◆ **Your instructions**: Starting at the line below holding "D022 TiAl3 &" and stopping at the line holding "55.49 GPa & - \\", print every line exactly, both ends included, and leave the rest out.

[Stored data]
* * *

DFT results

crystal & space group & case & theory & result & observed \\
\hline
Nb$_{5}$Cu$_{2}$ & I4/mmm & - & MACE-MPA-0 (machine-learned potential) & modulus of rigidity (Hill average) 43.51 GPa; isotropic Young's modulus in the Voigt–Reuss–Hill (VRH) scheme 120.5 GPa; single-crystal elastic constant C11 230.8 GPa; single-crystal elastic constant C12 148.9 GPa; single-crystal elastic constant C13 125.0 GPa; single-crystal elastic constant C33 303.2 GPa & - \\
SrBiFeSnO$_{6}$ & R3 & using the SrBiFeTiO$_{6}$ cell parameters & PET-OMat-S (machine-learned potential) & modulus of rigidity (Hill average) 67.12 GPa; isotropic Young's modulus in the Voigt–Reuss–Hill (VRH) scheme 176.1 GPa; single-crystal elastic constant C11 269.1 GPa; single-crystal elastic constant C12 145.6 GPa; single-crystal elastic constant C13 93.62 GPa; single-crystal elastic constant C33 219.9 GPa & - \\
Zn3Lu4Ga & P4/mmm & - & PET-OMAD-S (machine-learned potential) & modulus of rigidity (Hill average) 35.65 GPa; isotropic Young's modulus in the Voigt–Reuss–Hill (VRH) scheme 92.28 GPa; single-crystal elastic constant C11 102.4 GPa; single-crystal elastic constant C12 59.53 GPa; single-crystal elastic constant C13 61.69 GPa; single-crystal elastic constant C33 102.0 GPa & - \\
Cs$_{2}$PbHgCl$_{6}$ & Fm$\bar{3}$m & - & PET-MAD-S 1.6+D3(BJ) (machine-learned potential) & modulus of rigidity (Hill average) 10.16 GPa; isotropic Young's modulus in the Voigt–Reuss–Hill (VRH) scheme 27.33 GPa; single-crystal elastic constant C11 47.18 GPa; single-crystal elastic constant C12 20.44 GPa; single-crystal elastic constant C44 8.45 GPa; Poisson's ratio (Voigt–Reuss–Hill average) 0.345 & - \\
Ca4N2HBr & R-3m & - & PET-OMat-S+D3(BJ) (machine-learned potential) & modulus of rigidity (Hill average) 38.20 GPa; isotropic Young's modulus in the Voigt–Reuss–Hill (VRH) scheme 93.21 GPa; single-crystal elastic constant C11 129.8 GPa; single-crystal elastic constant C12 35.15 GPa; single-crystal elastic constant C13 25.16 GPa; single-crystal elastic constant C33 82.86 GPa & - \\
CrZrNbN3 & I4mm & - & SevenNet-0 (machine-learned potential) & modulus of rigidity (Hill average) 96.04 GPa; isotropic Young's modulus in the Voigt–Reuss–Hill (VRH) scheme 257.6 GPa; single-crystal elastic constant C11 390.5 GPa; single-crystal elastic constant C12 288.1 GPa; single-crystal elastic constant C13 122.5 GPa; single-crystal elastic constant C33 589.8 GPa & - \\
Sn10SSeTe8 & #12 & - & PET-OMat-S (machine-learned potential) & modulus of rigidity (Hill average) 20.02 GPa; isotropic Young's modulus in the Voigt–Reuss–Hill (VRH) scheme 50.83 GPa; Poisson's ratio (Voigt–Reuss–Hill average) 0.270; v$_{L}$ (polycrystal) 3.230 km/s; shear sound speed (polycrystalline) 1.814 km/s; θ$_{D}$ from elastic constants 190.0 K & - \\
Y$_{2}$Co$_{2}$CSn$_{2}$ & C2/m & - & PET-OMat-S (machine-learned potential) & modulus of rigidity (Hill average) 36.91 GPa; isotropic Young's modulus in the Voigt–Reuss–Hill (VRH) scheme 97.49 GPa; Poisson's ratio (Voigt–Reuss–Hill average) 0.321; v$_{L}$ (polycrystal) 4.499 km/s; shear sound speed (polycrystalline) 2.312 km/s; θ$_{D}$ from elastic constants 290.3 K & - \\
IrPd$_{3}$ & Pm$\bar{3}$m & - & LDA & modulus of rigidity (Hill average) 94.37 GPa; isotropic Young's modulus in the Voigt–Reuss–Hill (VRH) scheme 253.8 GPa; single-crystal elastic constant C11 349.4 GPa; single-crystal elastic constant C12 233.6 GPa; single-crystal elastic constant C44 131.0 GPa; Poisson's ratio (Voigt–Reuss–Hill average) 0.345 & - \\
D022 TiAl3 & I4/mmm & - & CHGNet 0.3.0 (machine-learned potential) & modulus of rigidity (Hill average) 23.06 GPa; isotropic Young's modulus in the Voigt–Reuss–Hill (VRH) scheme 63.43 GPa; single-crystal elastic constant C11 98.36 GPa; single-crystal elastic constant C12 75.51 GPa; single-crystal elastic constant C13 70.66 GPa; single-crystal elastic constant C33 139.4 GPa & shear modulus = 93 GPa (tI8, polycrystal, average of single-crystal constants), Young's modulus = 217 GPa, C11 = 217.7 GPa (tetragonal, single crystal), C12 = 57.7 GPa (tetragonal, single crystal), C13 = 45.5 GPa (tetragonal, single crystal), C33 = 217.5 GPa (tetragonal, single crystal) \\
Mg$_{4}$Se$_{2}$STe & I$\bar{4}$2m & - & PET-OMat-S (machine-learned potential) & modulus of rigidity (Hill average) 15.08 GPa; isotropic Young's modulus in the Voigt–Reuss–Hill (VRH) scheme 40.76 GPa; single-crystal elastic constant C11 58.21 GPa; single-crystal elastic constant C12 40.37 GPa; single-crystal elastic constant C13 39.48 GPa; single-crystal elastic constant C33 55.49 GPa & - \\
Ti4Ru2NiAl9 & P4mm & - & PET-OMat-S (machine-learned potential) & modulus of rigidity (Hill average) 58.51 GPa; isotropic Young's modulus in the Voigt–Reuss–Hill (VRH) scheme 152.2 GPa; single-crystal elastic constant C11 181.0 GPa; single-crystal elastic constant C12 94.79 GPa; single-crystal elastic constant C13 103.8 GPa; single-crystal elastic constant C33 178.4 GPa & - \\
Cs$_{2}$CdSnTeSe$_{3}$ & Cm & - & MACE-MPA-0 (machine-learned potential) & modulus of rigidity (Hill average) 6.23 GPa; isotropic Young's modulus in the Voigt–Reuss–Hill (VRH) scheme 16.30 GPa; Poisson's ratio (Voigt–Reuss–Hill average) 0.308; v$_{L}$ (polycrystal) 2.186 km/s; shear sound speed (polycrystalline) 1.150 km/s; θ$_{D}$ from elastic constants 113.9 K & - \\
Cs2TeCl2Br4 & I4/mmm & - & PET-OMat-S+D3(BJ) (machine-learned potential) & modulus of rigidity (Hill average) 7.04 GPa; isotropic Young's modulus in the Voigt–Reuss–Hill (VRH) scheme 17.73 GPa; single-crystal elastic constant C11 23.68 GPa; single-crystal elastic constant C12 5.62 GPa; single-crystal elastic constant C13 8.13 GPa; single-crystal elastic constant C33 19.53 GPa & - \\
Cr$_{4}$IrRhSi$_{2}$ & P$\bar{4}$m2 & - & PET-OMat-S (machine-learned potential) & modulus of rigidity (Hill average) 90.37 GPa; isotropic Young's modulus in the Voigt–Reuss–Hill (VRH) scheme 237.1 GPa; single-crystal elastic constant C11 330.1 GPa; single-crystal elastic constant C12 151.8 GPa; single-crystal elastic constant C13 148.3 GPa; single-crystal elastic constant C33 335.3 GPa & - \\
FePd$_{2}$Ni & I4/mmm & - & PET-OMat-S (machine-learned potential) & modulus of rigidity (Hill average) 75.30 GPa; isotropic Young's modulus in the Voigt–Reuss–Hill (VRH) scheme 190.9 GPa; single-crystal elastic constant C11 201.3 GPa; single-crystal elastic constant C12 98.41 GPa; single-crystal elastic constant C13 109.3 GPa; single-crystal elastic constant C33 195.2 GPa & - \\
Se & Pm-3m & - & MACE-MPA-0 (machine-learned potential) & modulus of rigidity (Hill average) 14.36 GPa; isotropic Young's modulus in the Voigt–Reuss–Hill (VRH) scheme 40.26 GPa; single-crystal elastic constant C11 96.56 GPa; single-crystal elastic constant C12 53.73 GPa; single-crystal elastic constant C44 10.94 GPa; Poisson's ratio (Voigt–Reuss–Hill average) 0.401 & Se (amorphous): shear modulus = 3.76 GPa (ultrasonic sound velocity), Young's modulus = 10 GPa, Poisson's ratio = 0.33 \\
pyrite-type PtP2 & Pa-3 & - & r2SCAN & modulus of rigidity (Hill average) 133.4 GPa; isotropic Young's modulus in the Voigt–Reuss–Hill (VRH) scheme 325.2 GPa; single-crystal elastic constant C11 437.7 GPa; single-crystal elastic constant C12 69.79 GPa; single-crystal elastic constant C44 107.4 GPa & - \\
HgZn$_{6}$S$_{7}$ & R3m & - & Stillinger-Weber (force field) & modulus of rigidity (Hill average) 22.03 GPa; isotropic Young's modulus in the Voigt–Reuss–Hill (VRH) scheme 60.30 GPa; single-crystal elastic constant C11 102.9 GPa; single-crystal elastic constant C12 58.17 GPa; single-crystal elastic constant C13 62.77 GPa; single-crystal elastic constant C33 119.1 GPa & - \\
NaAg$_{2}$ScCl$_{6}$ & R3 & - & MACE-MPA-0 (machine-learned potential) & modulus of rigidity (Hill average) 7.33 GPa; isotropic Young's modulus in the Voigt–Reuss–Hill (VRH) scheme 19.92 GPa; single-crystal elastic constant C11 35.85 GPa; single-crystal elastic constant C12 20.39 GPa; single-crystal elastic constant C13 16.53 GPa; single-crystal elastic constant C33 33.11 GPa & - \\
CdHg$_{4}$Se$_{3}$Te$_{2}$ & Cm & - & Stillinger-Weber (force field) & modulus of rigidity (Hill average) 17.73 GPa; isotropic Young's modulus in the Voigt–Reuss–Hill (VRH) scheme 47.27 GPa; Poisson's ratio (Voigt–Reuss–Hill average) 0.333; v$_{L}$ (polycrystal) 3.031 km/s; shear sound speed (polycrystalline) 1.516 km/s; θ$_{D}$ from elastic constants 162.4 K & - \\
Hf3Au3Zn3Al2Ga & P-1 & - & PET-OMat-S (machine-learned potential) & modulus of rigidity (Hill average) 38.86 GPa; isotropic Young's modulus in the Voigt–Reuss–Hill (VRH) scheme 104.3 GPa; Poisson's ratio (Voigt–Reuss–Hill average) 0.342; v$_{L}$ (polycrystal) 3.753 km/s; shear sound speed (polycrystalline) 1.837 km/s; θ$_{D}$ from elastic constants 237.2 K & - \\
Ru$_{7}$Mo$_{3}$ & P$\bar{6}$m2 & - & PET-OMat-S (machine-learned potential) & modulus of rigidity (Hill average) 119.9 GPa; isotropic Young's modulus in the Voigt–Reuss–Hill (VRH) scheme 313.2 GPa; single-crystal elastic constant C11 423.1 GPa; single-crystal elastic constant C12 215.0 GPa; single-crystal elastic constant C13 164.2 GPa; single-crystal elastic constant C33 497.3 GPa & - \\
Cd3Be2Te5 & R3m & - & SevenNet-l3i5 (machine-learned potential) & modulus of rigidity (Hill average) 14.49 GPa; isotropic Young's modulus in the Voigt–Reuss–Hill (VRH) scheme 38.71 GPa; single-crystal elastic constant C11 57.33 GPa; single-crystal elastic constant C12 30.12 GPa; single-crystal elastic constant C13 24.83 GPa; single-crystal elastic constant C33 80.13 GPa & - \\
V$_{4}$CrFe$_{3}$ & P4/mmm & - & PET-OMat-S (machine-learned potential) & modulus of rigidity (Hill average) 73.82 GPa; isotropic Young's modulus in the Voigt–Reuss–Hill (VRH) scheme 197.6 GPa; single-crystal elastic constant C11 300.2 GPa; single-crystal elastic constant C12 163.2 GPa; single-crystal elastic constant C13 146.5 GPa; single-crystal elastic constant C33 316.8 GPa & - \\
CrFe$_{2}$Co & I$\bar{4}$m2 & - & MACE-MPA-0 (machine-learned potential) & modulus of rigidity (Hill average) 64.91 GPa; isotropic Young's modulus in the Voigt–Reuss–Hill (VRH) scheme 167.9 GPa; single-crystal elastic constant C11 167.4 GPa; single-crystal elastic constant C12 140.1 GPa; single-crystal elastic constant C13 105.7 GPa; single-crystal elastic constant C33 181.2 GPa & - \\
La4Ni3PdO10 & P-1 & - & PET-OMat-S (machine-learned potential) & modulus of rigidity (Hill average) 43.69 GPa; isotropic Young's modulus in the Voigt–Reuss–Hill (VRH) scheme 117.3 GPa; Poisson's ratio (Voigt–Reuss–Hill average) 0.342; v$_{L}$ (polycrystal) 5.162 km/s; shear sound speed (polycrystalline) 2.528 km/s; θ$_{D}$ from elastic constants 355.3 K & - \\
HfH$_{2}$S$_{2}$ & C2/m & using the HfH$_{2}$Se$_{2}$ cell parameters & rev-vdW-DF2 & modulus of rigidity (Hill average) 11.16 GPa; isotropic Young's modulus in the Voigt–Reuss–Hill (VRH) scheme 25.26 GPa; Poisson's ratio (Voigt–Reuss–Hill average) 0.131 & - \\
Ti2W5 & C2/m & - & EAM (force field) & modulus of rigidity (Hill average) 117.1 GPa; isotropic Young's modulus in the Voigt–Reuss–Hill (VRH) scheme 300.0 GPa; Poisson's ratio (Voigt–Reuss–Hill average) 0.281; v$_{L}$ (polycrystal) 5.102 km/s; shear sound speed (polycrystalline) 2.816 km/s; θ$_{D}$ from elastic constants 368.4 K & - \\
MgB2GeN4 & I-42m & - & PBEsol & modulus of rigidity (Hill average) 142.8 GPa; isotropic Young's modulus in the Voigt–Reuss–Hill (VRH) scheme 359.4 GPa; single-crystal elastic constant C11 353.7 GPa; single-crystal elastic constant C12 188.9 GPa; single-crystal elastic constant C13 172.9 GPa & - \\
Mg$_{2}$Au$_{3}$Ag$_{4}$ & C2/m & - & SevenNet-0 (machine-learned potential) & modulus of rigidity (Hill average) 15.25 GPa; isotropic Young's modulus in the Voigt–Reuss–Hill (VRH) scheme 43.24 GPa; Poisson's ratio (Voigt–Reuss–Hill average) 0.418; v$_{L}$ (polycrystal) 3.142 km/s; shear sound speed (polycrystalline) 1.180 km/s; θ$_{D}$ from elastic constants 152.0 K & - \\
RbV$_{2}$S$_{2}$O & P4/mmm & using the CsV$_{2}$S$_{2}$O cell parameters & MACE-MPA-0 (machine-learned potential) & modulus of rigidity (Hill average) 16.18 GPa; isotropic Young's modulus in the Voigt–Reuss–Hill (VRH) scheme 40.63 GPa; Poisson's ratio (Voigt–Reuss–Hill average) 0.256; v$_{L}$ (polycrystal) 3.731 km/s; shear sound speed (polycrystalline) 2.137 km/s; θ$_{D}$ from elastic constants 256.6 K & - \\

* * *

◆ **The completed task**:
D022 TiAl3 & I4/mmm & - & CHGNet 0.3.0 (machine-learned potential) & modulus of rigidity (Hill average) 23.06 GPa; isotropic Young's modulus in the Voigt–Reuss–Hill (VRH) scheme 63.43 GPa; single-crystal elastic constant C11 98.36 GPa; single-crystal elastic constant C12 75.51 GPa; single-crystal elastic constant C13 70.66 GPa; single-crystal elastic constant C33 139.4 GPa & shear modulus = 93 GPa (tI8, polycrystal, average of single-crystal constants), Young's modulus = 217 GPa, C11 = 217.7 GPa (tetragonal, single crystal), C12 = 57.7 GPa (tetragonal, single crystal), C13 = 45.5 GPa (tetragonal, single crystal), C33 = 217.5 GPa (tetragonal, single crystal) \\
Mg$_{4}$Se$_{2}$STe & I$\bar{4}$2m & - & PET-OMat-S (machine-learned potential) & modulus of rigidity (Hill average) 15.08 GPa; isotropic Young's modulus in the Voigt–Reuss–Hill (VRH) scheme 40.76 GPa; single-crystal elastic constant C11 58.21 GPa; single-crystal elastic constant C12 40.37 GPa; single-crystal elastic constant C13 39.48 GPa; single-crystal elastic constant C33 55.49 GPa & - \\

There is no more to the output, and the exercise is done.